#### [ACTION ITEM]
Among the entries below, extract exactly the lines that run from the one with "[ML-estimated HSE06 hybrid DFT] zincblende" through the one with "[ML-HSE06 hybrid DFT] ZB", both ends included.

Dataset excerpts
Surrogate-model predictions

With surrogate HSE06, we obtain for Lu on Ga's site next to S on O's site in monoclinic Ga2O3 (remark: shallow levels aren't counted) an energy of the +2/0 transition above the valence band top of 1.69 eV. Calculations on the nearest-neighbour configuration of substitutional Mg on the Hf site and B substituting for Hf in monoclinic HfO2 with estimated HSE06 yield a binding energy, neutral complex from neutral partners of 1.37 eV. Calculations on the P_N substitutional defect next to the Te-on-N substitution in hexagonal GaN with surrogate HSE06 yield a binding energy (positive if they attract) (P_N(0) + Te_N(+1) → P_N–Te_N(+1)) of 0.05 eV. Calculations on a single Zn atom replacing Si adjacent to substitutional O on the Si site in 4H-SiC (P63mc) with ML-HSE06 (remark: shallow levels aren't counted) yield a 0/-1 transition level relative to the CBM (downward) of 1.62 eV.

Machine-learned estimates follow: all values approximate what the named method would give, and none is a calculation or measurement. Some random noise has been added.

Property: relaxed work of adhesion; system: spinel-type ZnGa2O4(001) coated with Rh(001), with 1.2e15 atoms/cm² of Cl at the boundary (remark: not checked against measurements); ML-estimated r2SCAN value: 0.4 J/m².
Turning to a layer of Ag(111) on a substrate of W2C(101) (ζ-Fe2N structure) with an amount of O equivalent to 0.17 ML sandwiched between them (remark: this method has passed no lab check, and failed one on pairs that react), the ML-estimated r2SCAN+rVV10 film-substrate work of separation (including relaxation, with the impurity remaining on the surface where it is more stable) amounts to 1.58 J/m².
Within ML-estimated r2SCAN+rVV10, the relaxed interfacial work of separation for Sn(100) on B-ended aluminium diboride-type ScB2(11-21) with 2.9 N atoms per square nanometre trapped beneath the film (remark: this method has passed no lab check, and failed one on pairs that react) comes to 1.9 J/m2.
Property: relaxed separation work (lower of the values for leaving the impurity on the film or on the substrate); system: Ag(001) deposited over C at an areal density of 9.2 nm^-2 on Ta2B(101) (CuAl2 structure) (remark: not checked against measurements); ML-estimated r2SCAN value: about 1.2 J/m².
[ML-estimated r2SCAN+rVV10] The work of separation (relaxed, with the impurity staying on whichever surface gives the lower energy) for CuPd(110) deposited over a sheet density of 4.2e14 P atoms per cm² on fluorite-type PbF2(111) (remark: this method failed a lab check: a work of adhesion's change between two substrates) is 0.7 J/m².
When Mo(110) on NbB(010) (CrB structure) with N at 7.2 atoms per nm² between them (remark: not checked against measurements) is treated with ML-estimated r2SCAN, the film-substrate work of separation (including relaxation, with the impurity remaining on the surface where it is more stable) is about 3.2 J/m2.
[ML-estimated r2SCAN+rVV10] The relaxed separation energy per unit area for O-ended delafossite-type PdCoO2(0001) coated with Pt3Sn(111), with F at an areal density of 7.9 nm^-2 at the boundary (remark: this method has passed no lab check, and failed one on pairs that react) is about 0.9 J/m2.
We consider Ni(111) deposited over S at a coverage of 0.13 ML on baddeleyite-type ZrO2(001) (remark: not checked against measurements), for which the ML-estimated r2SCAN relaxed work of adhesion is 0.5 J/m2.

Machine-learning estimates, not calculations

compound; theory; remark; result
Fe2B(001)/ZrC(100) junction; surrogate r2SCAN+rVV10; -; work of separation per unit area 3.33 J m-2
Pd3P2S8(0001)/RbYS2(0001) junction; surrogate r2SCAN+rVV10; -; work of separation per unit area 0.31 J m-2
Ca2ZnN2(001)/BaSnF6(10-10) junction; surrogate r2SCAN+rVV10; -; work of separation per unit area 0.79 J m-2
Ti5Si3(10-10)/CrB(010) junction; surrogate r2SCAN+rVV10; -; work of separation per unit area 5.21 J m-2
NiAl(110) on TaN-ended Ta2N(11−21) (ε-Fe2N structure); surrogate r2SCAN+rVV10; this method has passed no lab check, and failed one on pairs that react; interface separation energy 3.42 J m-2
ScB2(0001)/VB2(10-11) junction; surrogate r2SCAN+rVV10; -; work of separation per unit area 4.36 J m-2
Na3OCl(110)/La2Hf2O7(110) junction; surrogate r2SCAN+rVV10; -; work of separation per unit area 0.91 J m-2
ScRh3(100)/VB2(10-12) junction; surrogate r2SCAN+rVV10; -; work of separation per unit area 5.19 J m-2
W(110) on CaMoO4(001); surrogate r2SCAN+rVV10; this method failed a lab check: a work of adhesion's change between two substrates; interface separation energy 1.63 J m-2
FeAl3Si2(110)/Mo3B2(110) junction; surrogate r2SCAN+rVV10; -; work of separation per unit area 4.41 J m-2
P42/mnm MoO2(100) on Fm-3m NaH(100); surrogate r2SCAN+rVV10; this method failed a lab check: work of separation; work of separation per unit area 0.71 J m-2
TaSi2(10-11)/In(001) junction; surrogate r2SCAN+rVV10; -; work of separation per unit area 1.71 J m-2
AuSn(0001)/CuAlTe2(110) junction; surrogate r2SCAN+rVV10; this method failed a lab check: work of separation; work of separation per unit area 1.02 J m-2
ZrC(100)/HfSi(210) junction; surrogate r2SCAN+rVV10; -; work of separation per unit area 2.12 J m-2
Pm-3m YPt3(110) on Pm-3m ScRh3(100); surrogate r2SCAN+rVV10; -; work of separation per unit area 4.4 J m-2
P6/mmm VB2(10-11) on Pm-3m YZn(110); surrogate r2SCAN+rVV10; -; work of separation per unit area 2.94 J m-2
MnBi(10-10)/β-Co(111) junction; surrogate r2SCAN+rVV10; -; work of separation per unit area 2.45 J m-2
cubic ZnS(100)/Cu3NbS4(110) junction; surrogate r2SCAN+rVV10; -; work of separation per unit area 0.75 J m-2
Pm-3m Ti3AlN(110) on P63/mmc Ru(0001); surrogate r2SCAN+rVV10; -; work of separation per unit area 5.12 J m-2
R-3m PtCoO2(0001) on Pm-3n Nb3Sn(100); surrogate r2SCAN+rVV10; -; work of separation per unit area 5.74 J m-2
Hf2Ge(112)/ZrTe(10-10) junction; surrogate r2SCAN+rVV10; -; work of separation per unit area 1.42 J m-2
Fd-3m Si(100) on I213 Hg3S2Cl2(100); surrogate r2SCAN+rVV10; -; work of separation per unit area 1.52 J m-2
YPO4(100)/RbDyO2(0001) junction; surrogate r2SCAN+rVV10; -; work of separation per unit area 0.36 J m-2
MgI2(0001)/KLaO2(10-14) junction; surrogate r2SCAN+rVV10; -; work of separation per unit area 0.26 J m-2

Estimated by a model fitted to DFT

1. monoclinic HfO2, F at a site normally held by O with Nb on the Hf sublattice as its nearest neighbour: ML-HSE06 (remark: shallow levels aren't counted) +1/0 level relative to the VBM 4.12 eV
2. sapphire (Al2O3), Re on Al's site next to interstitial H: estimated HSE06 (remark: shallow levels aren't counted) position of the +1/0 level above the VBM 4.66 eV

...

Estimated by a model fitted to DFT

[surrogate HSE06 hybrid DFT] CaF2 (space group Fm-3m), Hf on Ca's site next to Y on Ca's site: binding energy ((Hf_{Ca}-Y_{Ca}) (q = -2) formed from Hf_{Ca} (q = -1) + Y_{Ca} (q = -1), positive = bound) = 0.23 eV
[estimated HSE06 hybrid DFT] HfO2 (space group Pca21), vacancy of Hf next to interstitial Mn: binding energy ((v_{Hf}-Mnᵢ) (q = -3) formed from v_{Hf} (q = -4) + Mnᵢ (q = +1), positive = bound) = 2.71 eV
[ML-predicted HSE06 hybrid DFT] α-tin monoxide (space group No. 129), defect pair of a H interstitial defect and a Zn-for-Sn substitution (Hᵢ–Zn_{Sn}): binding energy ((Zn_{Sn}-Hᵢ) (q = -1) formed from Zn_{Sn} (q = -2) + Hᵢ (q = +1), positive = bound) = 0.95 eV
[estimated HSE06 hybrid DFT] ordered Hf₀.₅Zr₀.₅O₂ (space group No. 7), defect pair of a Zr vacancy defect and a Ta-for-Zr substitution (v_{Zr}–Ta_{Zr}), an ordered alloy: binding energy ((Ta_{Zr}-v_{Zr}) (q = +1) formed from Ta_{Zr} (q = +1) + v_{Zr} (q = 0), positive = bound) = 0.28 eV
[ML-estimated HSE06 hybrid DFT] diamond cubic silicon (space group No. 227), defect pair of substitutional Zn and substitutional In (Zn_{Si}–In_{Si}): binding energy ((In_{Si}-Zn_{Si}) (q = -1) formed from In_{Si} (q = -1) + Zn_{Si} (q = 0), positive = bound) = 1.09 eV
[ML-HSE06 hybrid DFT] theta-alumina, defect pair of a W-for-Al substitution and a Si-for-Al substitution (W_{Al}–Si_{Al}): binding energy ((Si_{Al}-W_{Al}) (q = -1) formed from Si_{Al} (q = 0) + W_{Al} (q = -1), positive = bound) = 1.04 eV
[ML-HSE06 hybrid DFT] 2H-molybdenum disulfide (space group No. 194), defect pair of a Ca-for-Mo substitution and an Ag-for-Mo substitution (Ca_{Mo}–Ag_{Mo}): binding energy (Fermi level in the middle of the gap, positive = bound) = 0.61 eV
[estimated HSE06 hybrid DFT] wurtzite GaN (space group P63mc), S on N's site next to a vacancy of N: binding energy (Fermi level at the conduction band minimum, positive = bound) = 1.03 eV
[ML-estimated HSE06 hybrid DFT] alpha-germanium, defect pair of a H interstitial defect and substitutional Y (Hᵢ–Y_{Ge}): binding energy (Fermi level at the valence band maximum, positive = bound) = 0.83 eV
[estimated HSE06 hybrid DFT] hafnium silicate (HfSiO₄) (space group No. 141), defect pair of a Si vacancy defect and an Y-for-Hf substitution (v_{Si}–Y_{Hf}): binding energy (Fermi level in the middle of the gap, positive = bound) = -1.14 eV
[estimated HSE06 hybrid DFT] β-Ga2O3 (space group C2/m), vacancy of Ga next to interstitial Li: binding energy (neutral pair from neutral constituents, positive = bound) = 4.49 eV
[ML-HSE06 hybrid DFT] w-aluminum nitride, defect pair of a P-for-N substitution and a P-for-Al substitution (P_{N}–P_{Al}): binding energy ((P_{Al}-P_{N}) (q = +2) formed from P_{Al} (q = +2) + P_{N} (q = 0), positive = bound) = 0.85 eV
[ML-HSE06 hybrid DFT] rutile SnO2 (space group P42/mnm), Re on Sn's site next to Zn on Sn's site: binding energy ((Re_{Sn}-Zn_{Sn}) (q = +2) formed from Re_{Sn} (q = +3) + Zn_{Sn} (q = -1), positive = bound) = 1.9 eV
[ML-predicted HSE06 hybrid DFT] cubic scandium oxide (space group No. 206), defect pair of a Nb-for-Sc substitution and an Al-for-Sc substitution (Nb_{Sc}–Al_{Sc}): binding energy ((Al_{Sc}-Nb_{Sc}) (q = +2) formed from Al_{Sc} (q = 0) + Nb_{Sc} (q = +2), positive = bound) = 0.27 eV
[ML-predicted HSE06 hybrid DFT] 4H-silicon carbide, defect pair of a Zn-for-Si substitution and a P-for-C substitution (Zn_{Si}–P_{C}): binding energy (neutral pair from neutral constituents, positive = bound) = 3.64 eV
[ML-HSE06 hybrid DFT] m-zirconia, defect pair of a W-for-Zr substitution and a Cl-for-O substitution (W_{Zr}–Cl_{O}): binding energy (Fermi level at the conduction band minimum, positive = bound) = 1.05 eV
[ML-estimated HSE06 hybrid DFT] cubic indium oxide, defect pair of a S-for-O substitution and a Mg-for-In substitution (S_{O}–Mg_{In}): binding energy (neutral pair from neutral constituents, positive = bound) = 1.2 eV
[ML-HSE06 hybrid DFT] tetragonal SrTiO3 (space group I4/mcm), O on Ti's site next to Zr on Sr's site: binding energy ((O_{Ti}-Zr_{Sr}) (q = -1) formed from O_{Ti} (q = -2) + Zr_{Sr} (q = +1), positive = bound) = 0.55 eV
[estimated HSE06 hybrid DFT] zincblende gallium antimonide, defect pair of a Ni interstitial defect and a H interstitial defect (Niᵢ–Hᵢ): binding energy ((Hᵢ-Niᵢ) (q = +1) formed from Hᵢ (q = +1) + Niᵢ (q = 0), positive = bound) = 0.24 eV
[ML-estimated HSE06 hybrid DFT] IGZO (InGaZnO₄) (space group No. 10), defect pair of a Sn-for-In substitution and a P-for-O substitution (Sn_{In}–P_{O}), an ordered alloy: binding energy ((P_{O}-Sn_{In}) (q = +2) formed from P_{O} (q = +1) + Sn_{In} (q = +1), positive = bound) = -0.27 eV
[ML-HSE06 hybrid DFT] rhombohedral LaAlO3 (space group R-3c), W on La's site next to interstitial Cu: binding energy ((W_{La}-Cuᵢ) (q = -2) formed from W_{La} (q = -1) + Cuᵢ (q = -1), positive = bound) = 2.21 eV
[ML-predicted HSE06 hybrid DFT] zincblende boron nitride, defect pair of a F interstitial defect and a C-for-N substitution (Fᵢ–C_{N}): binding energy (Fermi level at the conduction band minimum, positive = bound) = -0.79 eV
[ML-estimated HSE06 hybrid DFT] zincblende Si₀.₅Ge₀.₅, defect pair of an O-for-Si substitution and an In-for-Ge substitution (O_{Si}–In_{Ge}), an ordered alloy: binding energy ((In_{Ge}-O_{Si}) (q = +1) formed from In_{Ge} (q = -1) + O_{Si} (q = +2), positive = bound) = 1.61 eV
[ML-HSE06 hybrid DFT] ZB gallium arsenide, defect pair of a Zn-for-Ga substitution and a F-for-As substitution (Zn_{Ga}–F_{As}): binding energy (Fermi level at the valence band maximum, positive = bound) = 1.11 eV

#### [EXERCISE OUTPUT]
[ML-estimated HSE06 hybrid DFT] zincblende Si₀.₅Ge₀.₅, defect pair of an O-for-Si substitution and an In-for-Ge substitution (O_{Si}–In_{Ge}), an ordered alloy: binding energy ((In_{Ge}-O_{Si}) (q = +1) formed from In_{Ge} (q = -1) + O_{Si} (q = +2), positive = bound) = 1.61 eV
[ML-HSE06 hybrid DFT] ZB gallium arsenide, defect pair of a Zn-for-Ga substitution and a F-for-As substitution (Zn_{Ga}–F_{As}): binding energy (Fermi level at the valence band maximum, positive = bound) = 1.11 eV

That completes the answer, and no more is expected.